Description of the task: Nothing but the lines holding the string "cell" should appear in the answer. Copy them from the entries.

(Source records)
^^^^^^^^^^^^^^^^
Relaxed structures from a DFT study of these cases:
- Pd vacancy in Pd2Si (P-62m)
- Si vacancy in Pd2Si (P-62m)
- interstitial Pd in Pd2Si (P-62m)
- interstitial Si in Pd2Si (P-62m)
- Pd on Si's site in Pd2Si (P-62m)
- Si on Pd's site in Pd2Si (P-62m)

They can include metastable forms and reference structures, such as a clean host or a free molecule. Learned potentials proposed many of the starting structures, and made any amorphous part.

A periodic cell (Pd120Si61), relaxed in r2SCAN:
181
Lattice="12.9425 0 0 -6.4713 11.2086 0 0 0 17.5098" pbc="T T T"
Pd 7.284 1.51 0
Pd 0.778 1.561 -0.001
Pd -2.273 4.15 -0.001
Pd 1.494 5.498 -0.001
Pd 8.014 5.582 0.007
Pd 4.062 7.082 0.007
Pd 0.901 9.749 0
Pd -5.605 9.754 0.007
Pd -1.714 11.158 0
Si 6.471 0 1.747
Pd 9.017 0.082 1.742
Pd 11.382 2.026 1.727
Pd 5.127 2.164 1.742
Pd 2.261 3.24 1.727
Pd 5.811 5.68 1.75
Pd -0.701 5.943 1.727
Pd 8.354 7.797 1.75
Pd 5.249 8.941 1.75
Pd -1.202 8.963 1.742
Pd 2.501 0.11 1.764
Pd 8.552 3.383 1.764
Si -3.231 5.631 1.754
Si 3.256 5.587 1.754
Pd 1.89 7.715 1.764
Si 6.446 11.199 1.754
Si 0 3.736 2.112
Pd 7.279 1.511 3.5
Pd 0.728 1.67 3.5
Si 3.268 1.833 3.5
Si 9.661 1.857 3.5
Si 6.511 3.749 3.5
Pd -2.154 4.139 3.5
Pd 4.184 4.16 3.5
Pd 1.426 5.4 3.5
Pd 8.022 5.579 3.5
Pd -2.459 7.148 3.5
Pd 4.056 7.076 3.5
Si 0.014 7.518 3.5
Si 6.471 7.472 3.5
Si 3.227 9.3 3.5
Si -3.266 9.369 3.5
Pd -5.607 9.763 3.5
Pd 0.904 9.754 3.5
Pd 4.746 11.109 3.5
Pd -1.712 11.153 3.5
Si 0 3.736 4.892
Pd 2.501 0.111 5.235
Pd 8.552 3.383 5.235
Si -3.231 5.631 5.246
Si 3.256 5.587 5.246
Pd 5.811 5.68 5.25
Pd 1.889 7.715 5.235
Pd 8.354 7.797 5.25
Pd 5.249 8.941 5.25
Si 6.446 11.199 5.246
Si 6.471 0 5.252
Pd 9.017 0.082 5.258
Pd 11.382 2.026 5.272
Pd 5.127 2.164 5.258
Pd 2.262 3.239 5.272
Pd -0.701 5.943 5.272
Pd -1.202 8.963 5.258
Pd 7.284 1.51 7
Pd 0.778 1.562 7
Si 6.5 3.749 7.004
Pd -2.271 4.15 7
Pd 4.171 4.157 7.028
Pd 1.494 5.497 7
Pd 8.014 5.582 6.992
Pd -2.45 7.138 7.028
Pd 4.062 7.082 6.992
Si 6.471 7.472 7.002
Si 3.232 9.309 7.004
Si -3.261 9.359 7.004
Pd 0.901 9.75 7
Pd -5.605 9.754 6.992
Pd 4.75 11.122 7.028
Pd -1.714 11.158 7
Si 3.265 1.837 7.069
Si 9.666 1.858 7.069
Si 0.012 7.513 7.069
Si 0 3.736 7.69
Pd 2.528 0.032 8.746
Pd 8.471 3.399 8.746
Pd 1.944 7.778 8.746
Si 6.471 0 8.754
Pd 9.011 0.075 8.764
Pd 11.519 2.102 8.774
Pd 5.136 2.162 8.764
Pd 2.127 3.32 8.774
Si 3.257 5.608 8.753
Si 9.693 5.621 8.753
Pd 5.807 5.676 8.758
Pd -0.703 5.786 8.774
Pd 8.359 7.796 8.758
Pd 5.247 8.946 8.758
Pd -1.204 8.972 8.764
Si 6.463 11.188 8.753
Pd 0.827 1.504 10.501
Pd 7.291 1.504 10.504
Si 3.257 1.846 10.544
Si 9.678 1.861 10.544
Si 6.481 3.748 10.506
Pd -2.347 4.136 10.501
Pd 4.135 4.141 10.517
Pd 1.52 5.569 10.501
Pd 8.007 5.587 10.507
Pd -2.418 7.115 10.517
Pd 4.071 7.085 10.507
Si 0.008 7.501 10.544
Si 6.471 7.472 10.516
Si -3.251 9.343 10.506
Si 3.241 9.326 10.506
Pd -5.607 9.745 10.507
Pd 0.893 9.747 10.504
Pd -1.712 11.166 10.504
Pd 4.754 11.161 10.517
Si 0 3.736 10.672
Pd 2.54 0.015 12.255
Si 6.471 0 12.255
Pd 9.009 0.065 12.255
Pd 5.146 2.165 12.255
Pd 11.611 2.161 12.255
Pd 2.03 3.37 12.255
Pd 8.45 3.397 12.255
Si 3.246 5.606 12.255
Si 9.7 5.613 12.255
Pd -0.698 5.677 12.255
Pd 5.799 5.65 12.255
Pd 1.953 7.796 12.255
Pd 8.385 7.801 12.255
Pd -1.212 8.978 12.255
Pd 5.23 8.966 12.255
Si 6.467 11.199 12.255
Si 0 3.736 13.841
Pd 0.827 1.504 14.009
Pd 7.291 1.504 14.005
Si 3.256 1.846 13.966
Si 9.678 1.861 13.966
Si 6.481 3.748 14.004
Pd -2.347 4.136 14.009
Pd 4.135 4.141 13.993
Pd 1.52 5.569 14.009
Pd 8.007 5.587 14.002
Pd -2.418 7.115 13.993
Pd 4.071 7.085 14.002
Si 0.008 7.501 13.966
Si 6.471 7.472 13.993
Si -3.251 9.343 14.004
Si 3.241 9.326 14.004
Pd -5.607 9.745 14.002
Pd 0.893 9.747 14.005
Pd -1.712 11.166 14.005
Pd 4.754 11.161 13.993
Pd 9.011 0.075 15.745
Pd 11.52 2.103 15.736
Pd 5.136 2.162 15.745
Pd 2.125 3.321 15.736
Pd -0.703 5.784 15.736
Pd -1.205 8.972 15.745
Pd 2.528 0.031 15.764
Si 6.471 0 15.756
Pd 8.47 3.399 15.764
Si 3.257 5.608 15.757
Si 9.693 5.621 15.757
Pd 5.807 5.676 15.751
Pd 1.944 7.778 15.764
Pd 8.359 7.796 15.751
Pd 5.247 8.946 15.751
Si 6.463 11.188 15.757
Si 0 3.736 16.825
Si 3.265 1.837 17.44
Si 9.666 1.858 17.44
Si 0.012 7.513 17.44
Si 6.5 3.749 17.505
Pd 4.171 4.157 17.482
Pd -2.45 7.138 17.482
Si 6.471 7.472 17.507
Si 3.233 9.31 17.505
Si -3.261 9.359 17.505
Pd 4.75 11.122 17.482

A periodic cell (Pd121Si60), relaxed in r2SCAN:
181
Lattice="12.9425 0 0 -6.4713 11.2086 0 0 0 17.5098" pbc="T T T"
Pd 4.769 0.004 0.01
Pd 0.798 1.522 0.038
Pd 7.331 1.462 0.009
Pd -2.312 4.142 0.039
Pd 1.513 5.526 0.038
Pd 0.841 9.723 0.012
Pd 4.18 4.156 0.094
Pd -2.459 7.136 0.095
Pd 4.75 11.107 0.097
Si 3.264 1.832 0.151
Si 9.666 1.853 0.155
Si 0.011 7.505 0.153
Si 0 3.73 0.657
Pd 8.368 3.441 1.748
Pd 2.035 7.833 1.749
Pd -3.935 11.124 1.748
Pd 9.003 0.005 1.791
Pd 11.545 2.096 1.799
Pd 5.196 2.182 1.79
Pd 2.115 3.336 1.797
Si 9.63 5.623 1.761
Si 3.294 5.65 1.761
Pd 5.831 5.735 1.763
Pd -0.717 5.758 1.798
Pd 8.29 7.777 1.763
Pd 5.293 8.885 1.763
Pd -1.259 9.005 1.791
Si 6.488 11.125 1.761
Si -0.001 11.203 1.775
Pd 0.849 1.476 3.47
Pd 7.322 1.485 3.525
Si 6.482 3.736 3.537
Pd -2.377 4.122 3.47
Pd 4.139 4.149 3.516
Pd 1.527 5.591 3.47
Pd -2.434 7.105 3.515
Si -3.246 9.341 3.537
Si 3.235 9.321 3.537
Pd 0.865 9.719 3.524
Pd 4.765 11.143 3.515
Pd -1.718 11.194 3.525
Si 9.696 1.84 3.559
Si 3.259 1.864 3.559
Si -0.001 3.73 3.595
Pd 7.993 5.588 3.561
Pd 4.084 7.087 3.56
Si -0.014 7.485 3.559
Si 6.471 7.466 3.579
Pd -5.606 9.723 3.56
Pd 11.654 2.19 5.223
Pd 1.976 3.385 5.223
Pd -0.69 5.614 5.223
Si -0.001 0.013 5.26
Pd 2.544 0.044 5.266
Pd 9.019 0.004 5.263
Pd 5.187 2.195 5.264
Pd 8.477 3.37 5.266
Si -3.219 5.589 5.26
Si 3.219 5.588 5.26
Pd 5.782 5.606 5.297
Pd 1.92 7.777 5.265
Pd 8.427 7.8 5.297
Pd -1.265 8.989 5.263
Pd 5.205 8.993 5.297
Si 0 11.202 5.262
Pd 11.231 0.013 7.004
Pd 0.839 1.504 7.004
Pd 7.319 1.48 7.004
Si 3.232 1.857 7.004
Si 9.705 1.867 7.004
Si 0 3.73 7.004
Si 6.465 3.728 7.004
Pd -2.348 4.116 7.004
Pd 4.073 4.107 7.004
Pd 1.508 5.57 7.004
Pd 8.009 5.573 7.004
Pd -2.363 7.069 7.004
Pd 4.062 7.08 7.004
Si 0.005 7.465 7.004
Si 6.471 7.466 7.004
Si -3.231 9.33 7.004
Si 3.236 9.34 7.004
Pd -5.602 9.745 7.004
Pd 0.863 9.724 7.004
Pd -1.712 11.193 7.004
Si -0.001 0.013 8.748
Pd 2.544 0.044 8.741
Pd 9.019 0.004 8.745
Pd 5.187 2.195 8.744
Pd 8.477 3.37 8.741
Si -3.219 5.589 8.748
Si 3.219 5.588 8.748
Pd 5.782 5.606 8.711
Pd 1.92 7.777 8.742
Pd 8.427 7.8 8.711
Pd -1.265 8.989 8.745
Pd 5.205 8.993 8.711
Si 0 11.202 8.746
Pd 11.654 2.19 8.785
Pd 1.976 3.385 8.785
Pd -0.69 5.614 8.785
Si 9.696 1.84 10.449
^^^^^^^^^^^^^^^^
Solution for this task:
A periodic cell (Pd120Si61), relaxed in r2SCAN:
A periodic cell (Pd121Si60), relaxed in r2SCAN:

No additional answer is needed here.